▶ _Description of the task_
Filter the lines below, keeping each one that holds "amorphous".

▶ _Recorded information_

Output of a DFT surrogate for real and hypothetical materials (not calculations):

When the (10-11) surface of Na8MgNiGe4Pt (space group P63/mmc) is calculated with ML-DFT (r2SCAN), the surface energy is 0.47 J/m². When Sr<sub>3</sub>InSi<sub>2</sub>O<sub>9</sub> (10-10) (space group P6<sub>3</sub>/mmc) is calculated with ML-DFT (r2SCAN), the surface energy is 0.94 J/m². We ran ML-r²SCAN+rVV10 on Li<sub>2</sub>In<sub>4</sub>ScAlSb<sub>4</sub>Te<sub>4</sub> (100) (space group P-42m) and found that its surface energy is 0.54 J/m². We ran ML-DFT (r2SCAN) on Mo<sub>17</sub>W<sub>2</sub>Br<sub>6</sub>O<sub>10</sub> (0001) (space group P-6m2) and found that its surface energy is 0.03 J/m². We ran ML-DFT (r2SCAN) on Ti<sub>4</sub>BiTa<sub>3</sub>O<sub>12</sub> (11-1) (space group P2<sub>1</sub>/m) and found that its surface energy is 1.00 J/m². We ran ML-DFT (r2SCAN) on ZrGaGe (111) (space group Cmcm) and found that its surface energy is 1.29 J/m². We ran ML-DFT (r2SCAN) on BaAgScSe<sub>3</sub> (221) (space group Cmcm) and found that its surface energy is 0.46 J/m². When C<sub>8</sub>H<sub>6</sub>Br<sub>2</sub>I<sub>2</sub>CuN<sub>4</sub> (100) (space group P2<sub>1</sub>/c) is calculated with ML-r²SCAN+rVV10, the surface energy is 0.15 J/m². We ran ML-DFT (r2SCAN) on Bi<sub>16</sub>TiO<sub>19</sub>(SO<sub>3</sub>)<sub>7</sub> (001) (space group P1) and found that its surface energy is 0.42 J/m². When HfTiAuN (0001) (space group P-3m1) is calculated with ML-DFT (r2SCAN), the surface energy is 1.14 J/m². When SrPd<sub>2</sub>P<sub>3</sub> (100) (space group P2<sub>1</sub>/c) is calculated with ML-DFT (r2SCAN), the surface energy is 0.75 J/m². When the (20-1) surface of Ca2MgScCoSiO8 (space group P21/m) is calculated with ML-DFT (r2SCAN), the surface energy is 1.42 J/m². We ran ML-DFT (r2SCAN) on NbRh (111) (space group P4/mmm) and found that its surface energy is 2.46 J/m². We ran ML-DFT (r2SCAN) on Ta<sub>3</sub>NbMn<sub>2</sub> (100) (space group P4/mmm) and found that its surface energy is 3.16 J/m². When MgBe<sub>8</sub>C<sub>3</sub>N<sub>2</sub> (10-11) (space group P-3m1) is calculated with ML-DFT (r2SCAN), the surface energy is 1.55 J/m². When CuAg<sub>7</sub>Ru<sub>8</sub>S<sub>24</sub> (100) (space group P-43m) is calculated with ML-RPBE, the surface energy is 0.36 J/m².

--

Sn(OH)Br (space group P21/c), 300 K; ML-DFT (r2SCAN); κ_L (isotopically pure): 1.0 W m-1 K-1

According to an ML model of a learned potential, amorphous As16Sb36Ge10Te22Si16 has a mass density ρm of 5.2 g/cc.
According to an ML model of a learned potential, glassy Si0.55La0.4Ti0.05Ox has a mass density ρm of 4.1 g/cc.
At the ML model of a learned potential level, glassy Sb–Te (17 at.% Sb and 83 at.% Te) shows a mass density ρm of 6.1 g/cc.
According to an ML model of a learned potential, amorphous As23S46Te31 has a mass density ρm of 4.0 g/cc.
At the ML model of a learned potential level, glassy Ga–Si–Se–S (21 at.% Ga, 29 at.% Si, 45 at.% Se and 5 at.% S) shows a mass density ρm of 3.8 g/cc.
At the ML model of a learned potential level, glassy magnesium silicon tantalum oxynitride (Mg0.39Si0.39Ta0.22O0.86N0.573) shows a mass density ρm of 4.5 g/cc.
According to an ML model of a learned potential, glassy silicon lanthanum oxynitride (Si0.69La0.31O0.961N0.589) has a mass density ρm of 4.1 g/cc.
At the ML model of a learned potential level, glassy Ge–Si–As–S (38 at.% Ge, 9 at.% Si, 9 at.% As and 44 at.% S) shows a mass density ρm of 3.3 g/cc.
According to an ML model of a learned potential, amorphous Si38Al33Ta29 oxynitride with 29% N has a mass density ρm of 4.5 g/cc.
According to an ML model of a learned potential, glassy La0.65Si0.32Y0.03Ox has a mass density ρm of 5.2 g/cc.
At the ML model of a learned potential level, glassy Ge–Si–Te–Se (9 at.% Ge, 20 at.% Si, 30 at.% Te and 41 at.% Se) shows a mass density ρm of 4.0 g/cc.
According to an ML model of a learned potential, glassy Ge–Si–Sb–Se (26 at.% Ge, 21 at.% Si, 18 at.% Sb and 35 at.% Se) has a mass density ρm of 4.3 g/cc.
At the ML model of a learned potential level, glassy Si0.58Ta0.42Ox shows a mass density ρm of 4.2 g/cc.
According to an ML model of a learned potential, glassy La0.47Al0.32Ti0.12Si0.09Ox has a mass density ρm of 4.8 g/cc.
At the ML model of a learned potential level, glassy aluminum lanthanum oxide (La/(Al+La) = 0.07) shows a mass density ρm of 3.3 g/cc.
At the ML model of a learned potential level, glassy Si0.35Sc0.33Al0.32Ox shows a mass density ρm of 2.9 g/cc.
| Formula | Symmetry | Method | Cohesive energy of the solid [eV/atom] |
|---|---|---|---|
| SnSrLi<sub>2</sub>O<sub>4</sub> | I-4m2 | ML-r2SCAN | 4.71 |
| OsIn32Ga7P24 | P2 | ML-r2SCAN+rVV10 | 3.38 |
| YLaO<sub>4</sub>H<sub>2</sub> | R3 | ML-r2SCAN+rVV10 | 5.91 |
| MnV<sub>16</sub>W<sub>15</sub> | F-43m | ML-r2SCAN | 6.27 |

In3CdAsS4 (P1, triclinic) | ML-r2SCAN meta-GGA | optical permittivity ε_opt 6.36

▶ _Answer box_
According to an ML model of a learned potential, amorphous As16Sb36Ge10Te22Si16 has a mass density ρm of 5.2 g/cc.
According to an ML model of a learned potential, amorphous As23S46Te31 has a mass density ρm of 4.0 g/cc.
According to an ML model of a learned potential, amorphous Si38Al33Ta29 oxynitride with 29% N has a mass density ρm of 4.5 g/cc.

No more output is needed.